- _Problem to solve_: Every line below that holds the string "wurtzite" should be copied out.

- _Dataset entries_:
+===+

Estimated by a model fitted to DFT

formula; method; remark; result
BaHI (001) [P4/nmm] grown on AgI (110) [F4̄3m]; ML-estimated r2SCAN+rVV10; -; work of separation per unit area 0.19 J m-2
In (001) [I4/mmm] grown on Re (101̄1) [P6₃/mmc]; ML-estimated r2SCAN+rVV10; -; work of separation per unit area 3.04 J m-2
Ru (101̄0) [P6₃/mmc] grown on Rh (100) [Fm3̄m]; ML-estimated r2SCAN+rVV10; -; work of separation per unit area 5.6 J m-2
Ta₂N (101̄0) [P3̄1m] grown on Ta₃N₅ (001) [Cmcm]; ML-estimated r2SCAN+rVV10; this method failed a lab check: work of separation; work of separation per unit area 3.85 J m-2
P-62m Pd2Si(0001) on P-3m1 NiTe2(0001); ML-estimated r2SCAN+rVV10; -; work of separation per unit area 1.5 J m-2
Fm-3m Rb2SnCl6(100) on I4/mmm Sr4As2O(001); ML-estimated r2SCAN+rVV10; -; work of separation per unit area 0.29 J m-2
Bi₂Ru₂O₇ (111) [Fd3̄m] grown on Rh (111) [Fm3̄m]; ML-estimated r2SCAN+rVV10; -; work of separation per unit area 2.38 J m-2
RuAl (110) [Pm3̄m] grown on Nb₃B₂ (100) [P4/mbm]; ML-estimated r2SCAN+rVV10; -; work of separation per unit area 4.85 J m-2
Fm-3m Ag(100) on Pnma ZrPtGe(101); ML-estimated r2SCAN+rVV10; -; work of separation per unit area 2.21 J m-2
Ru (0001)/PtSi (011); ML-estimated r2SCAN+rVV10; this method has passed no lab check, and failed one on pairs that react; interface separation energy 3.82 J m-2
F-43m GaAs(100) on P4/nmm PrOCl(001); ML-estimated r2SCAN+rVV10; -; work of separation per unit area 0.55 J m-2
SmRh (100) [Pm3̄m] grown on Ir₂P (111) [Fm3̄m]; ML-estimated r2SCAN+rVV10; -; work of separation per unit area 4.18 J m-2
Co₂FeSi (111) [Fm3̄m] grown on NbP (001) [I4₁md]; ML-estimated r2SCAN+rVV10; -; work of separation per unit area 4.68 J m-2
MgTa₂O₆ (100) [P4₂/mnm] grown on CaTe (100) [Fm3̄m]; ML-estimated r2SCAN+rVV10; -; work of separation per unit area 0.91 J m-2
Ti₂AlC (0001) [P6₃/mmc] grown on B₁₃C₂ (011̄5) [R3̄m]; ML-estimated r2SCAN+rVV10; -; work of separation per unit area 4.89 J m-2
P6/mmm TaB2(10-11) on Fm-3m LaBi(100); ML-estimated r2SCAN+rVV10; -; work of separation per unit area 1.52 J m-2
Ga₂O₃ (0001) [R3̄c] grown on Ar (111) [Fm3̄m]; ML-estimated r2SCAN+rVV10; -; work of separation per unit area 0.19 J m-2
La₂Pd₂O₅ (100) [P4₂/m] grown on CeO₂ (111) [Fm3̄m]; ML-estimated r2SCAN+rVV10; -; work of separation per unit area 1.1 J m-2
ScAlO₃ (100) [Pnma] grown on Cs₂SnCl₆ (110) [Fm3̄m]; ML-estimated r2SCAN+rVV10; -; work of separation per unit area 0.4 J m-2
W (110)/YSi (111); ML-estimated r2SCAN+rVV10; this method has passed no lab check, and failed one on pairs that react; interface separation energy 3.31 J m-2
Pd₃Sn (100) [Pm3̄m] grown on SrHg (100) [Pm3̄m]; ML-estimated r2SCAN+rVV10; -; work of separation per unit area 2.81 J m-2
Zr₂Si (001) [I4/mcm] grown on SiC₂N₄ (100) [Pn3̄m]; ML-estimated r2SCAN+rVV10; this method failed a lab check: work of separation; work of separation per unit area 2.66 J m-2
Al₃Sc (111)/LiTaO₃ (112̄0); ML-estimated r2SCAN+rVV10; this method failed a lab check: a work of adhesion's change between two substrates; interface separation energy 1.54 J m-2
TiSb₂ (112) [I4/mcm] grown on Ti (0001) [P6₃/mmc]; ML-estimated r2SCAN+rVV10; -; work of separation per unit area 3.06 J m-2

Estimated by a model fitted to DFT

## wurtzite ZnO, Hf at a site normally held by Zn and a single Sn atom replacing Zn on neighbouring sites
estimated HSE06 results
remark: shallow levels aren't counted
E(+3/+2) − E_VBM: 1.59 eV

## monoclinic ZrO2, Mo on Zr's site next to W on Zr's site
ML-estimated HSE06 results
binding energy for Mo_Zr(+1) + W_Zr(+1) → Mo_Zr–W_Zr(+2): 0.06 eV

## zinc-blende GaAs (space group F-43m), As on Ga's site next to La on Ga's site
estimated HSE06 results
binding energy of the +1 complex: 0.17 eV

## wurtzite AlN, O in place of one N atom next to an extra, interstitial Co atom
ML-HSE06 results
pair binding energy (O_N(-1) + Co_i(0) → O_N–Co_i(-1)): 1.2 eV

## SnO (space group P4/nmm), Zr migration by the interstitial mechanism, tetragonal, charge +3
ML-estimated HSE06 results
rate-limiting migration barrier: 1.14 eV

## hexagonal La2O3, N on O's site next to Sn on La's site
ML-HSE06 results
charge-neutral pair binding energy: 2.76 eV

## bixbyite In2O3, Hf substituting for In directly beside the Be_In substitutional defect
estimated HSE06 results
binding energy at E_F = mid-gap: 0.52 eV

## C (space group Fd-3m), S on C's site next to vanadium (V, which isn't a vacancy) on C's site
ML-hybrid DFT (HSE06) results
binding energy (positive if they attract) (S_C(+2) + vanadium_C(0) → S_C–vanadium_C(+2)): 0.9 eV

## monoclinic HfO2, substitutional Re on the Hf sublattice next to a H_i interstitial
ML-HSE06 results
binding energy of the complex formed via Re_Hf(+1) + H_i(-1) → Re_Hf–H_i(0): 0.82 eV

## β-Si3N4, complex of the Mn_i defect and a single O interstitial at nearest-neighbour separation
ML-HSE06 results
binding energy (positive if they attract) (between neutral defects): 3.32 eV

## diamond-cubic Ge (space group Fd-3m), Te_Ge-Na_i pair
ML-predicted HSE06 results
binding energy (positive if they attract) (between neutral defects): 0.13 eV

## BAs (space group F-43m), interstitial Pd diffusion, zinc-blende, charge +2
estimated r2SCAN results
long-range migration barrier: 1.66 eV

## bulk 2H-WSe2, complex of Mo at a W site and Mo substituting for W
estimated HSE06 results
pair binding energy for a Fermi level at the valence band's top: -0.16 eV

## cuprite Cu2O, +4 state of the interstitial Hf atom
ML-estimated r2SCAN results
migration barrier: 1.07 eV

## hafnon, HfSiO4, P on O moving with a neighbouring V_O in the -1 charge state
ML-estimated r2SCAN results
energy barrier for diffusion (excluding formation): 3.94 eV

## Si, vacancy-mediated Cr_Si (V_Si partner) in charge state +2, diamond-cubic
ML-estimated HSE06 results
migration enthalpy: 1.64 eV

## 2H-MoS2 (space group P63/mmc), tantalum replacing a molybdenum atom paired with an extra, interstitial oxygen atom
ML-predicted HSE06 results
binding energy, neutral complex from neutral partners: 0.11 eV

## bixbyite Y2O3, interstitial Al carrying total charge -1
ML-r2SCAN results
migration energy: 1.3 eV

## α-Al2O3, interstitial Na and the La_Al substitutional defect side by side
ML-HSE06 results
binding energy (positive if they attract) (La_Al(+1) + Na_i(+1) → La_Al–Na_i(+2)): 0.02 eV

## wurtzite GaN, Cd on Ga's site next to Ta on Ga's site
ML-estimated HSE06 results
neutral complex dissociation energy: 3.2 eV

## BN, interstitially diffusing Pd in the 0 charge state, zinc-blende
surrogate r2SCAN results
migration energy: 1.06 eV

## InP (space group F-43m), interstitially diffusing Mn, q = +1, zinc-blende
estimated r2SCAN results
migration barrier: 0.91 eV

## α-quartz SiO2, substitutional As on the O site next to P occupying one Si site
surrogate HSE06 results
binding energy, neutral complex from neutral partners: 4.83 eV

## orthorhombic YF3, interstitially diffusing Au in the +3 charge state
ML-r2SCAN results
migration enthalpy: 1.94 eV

+===+

- _Written solution_:
## wurtzite ZnO, Hf at a site normally held by Zn and a single Sn atom replacing Zn on neighbouring sites
## wurtzite AlN, O in place of one N atom next to an extra, interstitial Co atom
## wurtzite GaN, Cd on Ga's site next to Ta on Ga's site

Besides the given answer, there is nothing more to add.